Could you set down exactly the lines of the data below, starting at the one that holds "The (100) facet" and ending at the one that holds "aqueous cleavage of the Si-O bond of Si(CH3)(OH)2-OSiH3", both included, and only those?

**PROVIDED RECORDS**
• • • •
Calculated properties

rMS-RPBEl predicts that CsLaS2 (space group P6_3/mmc) has an electron effective mass of 0.64 m0. HSE06 hybrid DFT gives AgAuSiTe4Zn (space group I-4) an electron effective mass of 0.08 m0. AM05 gives ordered Hg0.2Mg0.8S (space group I-4m2) an electron effective mass of 0.27 m0. r2SCAN meta-GGA gives BaSr3Mg2As2P2 (space group Cm) an electron effective mass of 0.43 m0. DFT (PBEsol) predicts that CdAl4P4Se (space group R3m) has an electron effective mass of 0.35 m0. DFT-LDA gives ordered Ga0.5Al0.5P0.5Sb0.5 (space group P-4m2) an electron effective mass of 0.08 m0. DFT (PBEsol) predicts that RbBiCl3F (space group Cm) (remark: doubtful) has an electron effective mass of 0.87 m0. r²SCAN+D3(BJ) gives FScSe (space group C2/m) (remark: doubtful) an electron effective mass of 1.00 m0. TASK predicts that GaVO4 (gallium vanadate) (space group Cmcm) (remark: doubtful) has an electron effective mass of 3.25 m0. HSE06 hybrid DFT gives AlIn2P2Sb (space group Cm) an electron effective mass of 0.10 m0. r2SCAN meta-GGA gives BrINa4O (space group I4mm) an electron effective mass of 0.32 m0. TASK predicts that MgAl2Se4 (space group P-42m) has an electron effective mass of 0.40 m0. r2SCAN meta-GGA gives In2MgSe6Zn2 (space group P1) an electron effective mass of 0.17 m0. AM05 gives AsIn3P2 (space group P-4m2) (remark: doubtful: the gap is so narrow that the bands may be inverted) an electron effective mass of 0.02 m0. r2SCAN meta-GGA gives O8PbSi2Sn (space group Cmmm) an electron effective mass of 0.25 m0. r2SCAN meta-GGA gives AlAs3BGa (space group P3m1) an electron effective mass of 0.12 m0.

GeSiO4 (P2_1, No. 4), (001) facet, 14.1 Å slab by DFT-PBEsol -> surface energy γ 1.6 J m-2
Au5Ag, (110)-oriented film, slab thickness ca. 8 Å, Miller indices {210} in the underlying cubic lattice, Pt substitution at the outermost Au positions by DFT-PBEsol (remark: doubtful) -> near-Fermi-level density of states (DOS, window half-width ≈ 0.2 eV) 0.391 states/eV per atom
alpha-BiFeO3 by DFT (r2SCAN) -> maximum atom-resolved spin moment 3.968 μB [experimental value: ordered moment = 3.75 μB (R3c, for Fe)]
Hf3Nb5C5N3 (Amm2, No. 38) by DFT (r2SCAN) -> formation energy per atom -1.2 eV/atom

Within HSE06, BiAsO3 [I4_1md, No. 109] is found to have a computed E_g^dir of 3.70 eV.

Within r2SCAN+U, Rb2CoTe3O12 [P-1, No. 2] is found to have a volume of 16.1 Å3/atom.

The (100) facet of arsenopyrite-type RuSbTe was studied in RPBE, where its E_ads(H) from RPBE equals 0.15 eV.

Within r²SCAN, the (0001) facet of LaTaNi2Si2 [P6_3/mmc, No. 194] (spin polarization neglected) is found to have a surface energy per unit area of 1.41 J/m².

Simulation summary

isolated neutral H–Hf diatomic system, ΔE = E_pair − ΣE_atom, lowest electronic state identified by scalar-relativistic ωB97M-V (remark: not checked against measurements; lacks spin-orbit coupling, which matters here) => E_int at R = 1 Å 8.698 eV, E_int at R = 1.1 Å 4.594 eV, E_int at R = 1.2 Å 1.848 eV, E_int at R = 1.3 Å 0.008 eV, E_int at R = 1.4 Å -1.204 eV
isolated neutral Ar–Xe diatomic system, ΔE = E_pair − ΣE_atom, lowest electronic state identified by scalar-relativistic r2SCAN (remark: this method missed its lab check on noble gases' repulsion below 80 eV) => E_int at R = 0.25 Å 10014.3 eV, E_int at R = 0.3 Å 6596.9 eV, E_int at R = 0.35 Å 4451.3 eV, E_int at R = 0.4 Å 3131.0 eV, E_int at R = 0.45 Å 2284.7 eV, E_int at R = 0.5 Å 1719.7 eV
aqueous cleavage of the Si-H bond of Si(SiH3)(PH2)(OH)-H (a cluster model of silicon with phosphorus) by HF2⁻  extra explicit waters: 3, etchant: 1 M, mechanism: associative  ωB97M-V/SMD//B3LYP-D4  this method missed its lab check; the change with temperature is unreliable  largest free energy barrier at 80 °C measured from the reactants or any preceding minimum 67.1 kJ/mol; decadic logarithm of the Eyring–Polanyi rate per bond in s⁻¹ at 80 °C with etchant at 1 mol dm⁻³ 2.9
aqueous cleavage of the Si-O bond of Si(CH3)(OH)2-OSiH3 (a cluster model of a low-k organosilicate) by HO2⁻ (keeping its O-O bond)  extra explicit waters: 3, etchant: 1 M, mechanism: associative  ωB97M-V/SMD//B3LYP-D4  this method missed its lab check; the change with temperature is unreliable  largest free energy barrier at 80 °C measured from the reactants or any preceding minimum 61.6 kJ/mol; decadic logarithm of the Eyring–Polanyi rate per bond in s⁻¹ at 80 °C with etchant at 1 mol dm⁻³ 3.8
the aqueous cleavage of the Si-N bond of Si(OSiH3)2(OH)-NHSiH3 (a cluster model of silicon oxynitride) by HF  3 further explicit waters, etchant at 1 mol/L, associative path  ωB97M-V/SMD//B3LYP-D4  this method missed its lab check; the change with temperature is unreliable; ωB97M-V's Si-N barriers are far below those from measured etch rates  largest free energy barrier at 80 °C measured from the reactants or any preceding minimum 65.3 kJ/mol; decadic logarithm of the Eyring–Polanyi rate per bond in s⁻¹ at 80 °C with etchant at 1 mol dm⁻³ 3.2
rupture of the In–O linkage in [In(OH)$_{3}$-OSi(OH)$_{3}$]⁻, a cluster model of indium silicate, on reaction with OH⁻ under aqueous conditions  1 M etchant, +3 explicit H2O, hydrolytic cleavage  ωB97M-V/SMD//B3LYP-D4  this method missed its lab check; the change with temperature is unreliable; continuum solvation is poor at so high a charge; the metal has fewer neighbors than in many solids, so may react far more easily than its film; the metal may hold too few waters; ωB97M-V's barriers on metals are below measured ones; forms with a further bridge, which can be much lower, were left out  largest free energy barrier at 80 °C measured from the reactants or any preceding minimum 34.7 kJ/mol; decadic logarithm of the Eyring–Polanyi rate per bond in s⁻¹ at 80 °C with etchant at 1 mol dm⁻³ 7.7
cleavage of the Si-Si bond in the Si model cluster Si(SiH$_{3}$)$_{2}$(OH)-SiH$_{3}$ by HO$_{2}$⁻ in aqueous solution with retention of the anion's O-O bond  extra explicit waters: 3, etchant: 1 M, mechanism: associative  ωB97M-V/SMD//B3LYP-D4  this method missed its lab check; the change with temperature is unreliable  largest free energy barrier at 80 °C measured from the reactants or any preceding minimum 46.1 kJ/mol; decadic logarithm of the Eyring–Polanyi rate per bond in s⁻¹ at 80 °C with etchant at 1 mol dm⁻³ 6.0
breaking of the silicon-silicon bond in SiH$_{2}$(SiH$_{3}$)-SiH$_{3}$ (a molecular model of silicon) by H$_{3}$PO$_{4}$ under aqueous conditions  direct mechanism with no adduct intermediate, 3 additional explicit waters, etchant concentration 1 mol/L  ωB97M-V/SMD//B3LYP-D4  this method missed its lab check; the change with temperature is unreliable  largest free energy barrier at 80 °C measured from the reactants or any preceding minimum 144.1 kJ/mol; decadic logarithm of the Eyring–Polanyi rate per bond in s⁻¹ at 80 °C with etchant at 1 mol dm⁻³ -8.4; largest free energy barrier at 160 °C measured from the reactants or any preceding minimum 159.5 kJ/mol; decadic logarithm of the Eyring–Polanyi rate per bond in s⁻¹ at 160 °C with etchant at 1 mol dm⁻³ -6.3
aqueous cleavage of the Zn-O bond of Zn(OH)(H2O)2-OIn(OH)2(H2O) (a cluster model of an oxide of In, Ga, Zn or Sn, such as IGZO or ITO) by H2O2 (keeping its O-O bond)  extra explicit waters: 3, etchant: 1 M, path: new group binds to the metal first  ωB97M-V/SMD//B3LYP-D4  this method missed its lab check; the change with temperature is unreliable; the metal has fewer neighbors than in many solids, so may react far more easily than its film; the metal may hold too few waters; ωB97M-V's barriers on metals are below measured ones; forms with a further bridge, which can be much lower, were left out  largest free energy barrier at 80 °C measured from the reactants or any preceding minimum 38.2 kJ/mol; decadic logarithm of the Eyring–Polanyi rate per bond in s⁻¹ at 80 °C with etchant at 1 mol dm⁻³ 7.2
aqueous cleavage of the Si-O bond of Si(OH)3-OSiH3 (a cluster model of SiO2) by water (helped by NH4⁺)  extra explicit waters: 3, etchant: 1 M, mechanism: associative  ωB97M-V/SMD//B3LYP-D4  this method missed its lab check; the change with temperature is unreliable  largest free energy barrier at 80 °C measured from the reactants or any preceding minimum 99.4 kJ/mol; decadic logarithm of the Eyring–Polanyi rate per bond in s⁻¹ at 80 °C with etchant at 1 mol dm⁻³ -1.8
the aqueous cleavage of the Si-N bond of SiF3-NH2 (a cluster model of silicon nitride) by water  3 further explicit waters, in pure water, associative path  ωB97M-V/SMD//B3LYP-D4  this method missed its lab check; the change with temperature is unreliable; ωB97M-V's Si-N barriers are far below those from measured etch rates  activation free energy at 80 °C (largest rise from the reactants or any earlier minimum, on or off the pathway) 34.4 kJ/mol; common logarithm of the transition-state theory (TST) rate per bond per second in pure water at 80 °C 7.8; activation free energy at 160 °C (largest rise from the reactants or any earlier minimum, on or off the pathway) 41.3 kJ/mol; common logarithm of the transition-state theory (TST) rate per bond per second in pure water at 160 °C 8.0
the aqueous cleavage of the Si-Si bond of SiH2(OH)-Si(SiH3)(GeH3)2 (a cluster model of SiGe) by water  3 further explicit waters, in pure water, direct path with no adduct  ωB97M-V/SMD//B3LYP-D4  this method missed its lab check; the change with temperature is unreliable  largest free energy barrier at 80 °C measured from the reactants or any preceding minimum 93.5 kJ/mol; common logarithm of the transition-state theory (TST) rate per bond per second in pure water at 80 °C -1.0; largest free energy barrier at 160 °C measured from the reactants or any preceding minimum 108.5 kJ/mol; common logarithm of the transition-state theory (TST) rate per bond per second in pure water at 160 °C -0.1
aqueous cleavage of the Sn-O bond of Sn(OH)3-OIn(OH)2(H2O) (a cluster model of an oxide of In, Ga, Zn or Sn, such as IGZO or ITO) by HF2⁻  extra explicit waters: 3, etchant: 1 M, path: new group binds to the metal first  ωB97M-V/SMD//B3LYP-D4  this method missed its lab check; the change with temperature is unreliable; the metal has fewer neighbors than in many solids, so may react far more easily than its film; the metal may hold too few waters; ωB97M-V's barriers on metals are below measured ones; forms with a further bridge, which can be much lower, were left out  largest free energy barrier at 80 °C measured from the reactants or any preceding minimum 54.7 kJ/mol; decadic logarithm of the Eyring–Polanyi rate per bond in s⁻¹ at 80 °C with etchant at 1 mol dm⁻³ 4.8
attack by water, facilitated by aqueous H$_{2}$PO$_{4}$⁻, that cleaves the Si–N linkage of a Si(NH$_{2}$)$_{3}$-NHSiH$_{3}$ cluster representing silicon nitride  extra explicit waters: 3, etchant: 1 M, mechanism: associative  ωB97M-V/SMD//B3LYP-D4  this method missed its lab check; the change with temperature is unreliable; another path, with a much lower barrier, may be taken instead; ωB97M-V's Si-N barriers are far below those from measured etch rates  largest free energy barrier at 80 °C measured from the reactants or any preceding minimum 46.0 kJ/mol; decadic logarithm of the Eyring–Polanyi rate per bond in s⁻¹ at 80 °C with etchant at 1 mol dm⁻³ 6.1; largest free energy barrier at 160 °C measured from the reactants or any preceding minimum 61.1 kJ/mol; decadic logarithm of the Eyring–Polanyi rate per bond in s⁻¹ at 160 °C with etchant at 1 mol dm⁻³ 5.6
• • • •
**WRITTEN RESPONSE**
The (100) facet of arsenopyrite-type RuSbTe was studied in RPBE, where its E_ads(H) from RPBE equals 0.15 eV.

Within r²SCAN, the (0001) facet of LaTaNi2Si2 [P6_3/mmc, No. 194] (spin polarization neglected) is found to have a surface energy per unit area of 1.41 J/m².

Simulation summary

isolated neutral H–Hf diatomic system, ΔE = E_pair − ΣE_atom, lowest electronic state identified by scalar-relativistic ωB97M-V (remark: not checked against measurements; lacks spin-orbit coupling, which matters here) => E_int at R = 1 Å 8.698 eV, E_int at R = 1.1 Å 4.594 eV, E_int at R = 1.2 Å 1.848 eV, E_int at R = 1.3 Å 0.008 eV, E_int at R = 1.4 Å -1.204 eV
isolated neutral Ar–Xe diatomic system, ΔE = E_pair − ΣE_atom, lowest electronic state identified by scalar-relativistic r2SCAN (remark: this method missed its lab check on noble gases' repulsion below 80 eV) => E_int at R = 0.25 Å 10014.3 eV, E_int at R = 0.3 Å 6596.9 eV, E_int at R = 0.35 Å 4451.3 eV, E_int at R = 0.4 Å 3131.0 eV, E_int at R = 0.45 Å 2284.7 eV, E_int at R = 0.5 Å 1719.7 eV
aqueous cleavage of the Si-H bond of Si(SiH3)(PH2)(OH)-H (a cluster model of silicon with phosphorus) by HF2⁻  extra explicit waters: 3, etchant: 1 M, mechanism: associative  ωB97M-V/SMD//B3LYP-D4  this method missed its lab check; the change with temperature is unreliable  largest free energy barrier at 80 °C measured from the reactants or any preceding minimum 67.1 kJ/mol; decadic logarithm of the Eyring–Polanyi rate per bond in s⁻¹ at 80 °C with etchant at 1 mol dm⁻³ 2.9
aqueous cleavage of the Si-O bond of Si(CH3)(OH)2-OSiH3 (a cluster model of a low-k organosilicate) by HO2⁻ (keeping its O-O bond)  extra explicit waters: 3, etchant: 1 M, mechanism: associative  ωB97M-V/SMD//B3LYP-D4  this method missed its lab check; the change with temperature is unreliable  largest free energy barrier at 80 °C measured from the reactants or any preceding minimum 61.6 kJ/mol; decadic logarithm of the Eyring–Polanyi rate per bond in s⁻¹ at 80 °C with etchant at 1 mol dm⁻³ 3.8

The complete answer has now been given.